Write out the whole listing below so that every line matches exactly.

# Information shown
§ §
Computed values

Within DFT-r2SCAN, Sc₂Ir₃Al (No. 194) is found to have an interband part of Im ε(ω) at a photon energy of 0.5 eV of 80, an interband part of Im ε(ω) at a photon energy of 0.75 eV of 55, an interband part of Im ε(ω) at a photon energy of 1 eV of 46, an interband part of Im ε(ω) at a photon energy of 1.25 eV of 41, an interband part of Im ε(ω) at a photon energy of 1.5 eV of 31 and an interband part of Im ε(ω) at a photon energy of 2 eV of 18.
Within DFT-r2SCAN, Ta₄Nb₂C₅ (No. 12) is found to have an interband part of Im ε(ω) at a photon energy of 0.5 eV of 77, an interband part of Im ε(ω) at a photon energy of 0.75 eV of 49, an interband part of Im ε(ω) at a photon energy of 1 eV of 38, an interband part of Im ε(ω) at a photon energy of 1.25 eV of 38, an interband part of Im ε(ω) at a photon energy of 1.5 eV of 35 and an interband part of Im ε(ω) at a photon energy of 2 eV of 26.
§ §
# Answer for the task
Computed values

Within DFT-r2SCAN, Sc₂Ir₃Al (No. 194) is found to have an interband part of Im ε(ω) at a photon energy of 0.5 eV of 80, an interband part of Im ε(ω) at a photon energy of 0.75 eV of 55, an interband part of Im ε(ω) at a photon energy of 1 eV of 46, an interband part of Im ε(ω) at a photon energy of 1.25 eV of 41, an interband part of Im ε(ω) at a photon energy of 1.5 eV of 31 and an interband part of Im ε(ω) at a photon energy of 2 eV of 18.
Within DFT-r2SCAN, Ta₄Nb₂C₅ (No. 12) is found to have an interband part of Im ε(ω) at a photon energy of 0.5 eV of 77, an interband part of Im ε(ω) at a photon energy of 0.75 eV of 49, an interband part of Im ε(ω) at a photon energy of 1 eV of 38, an interband part of Im ε(ω) at a photon energy of 1.25 eV of 38, an interband part of Im ε(ω) at a photon energy of 1.5 eV of 35 and an interband part of Im ε(ω) at a photon energy of 2 eV of 26.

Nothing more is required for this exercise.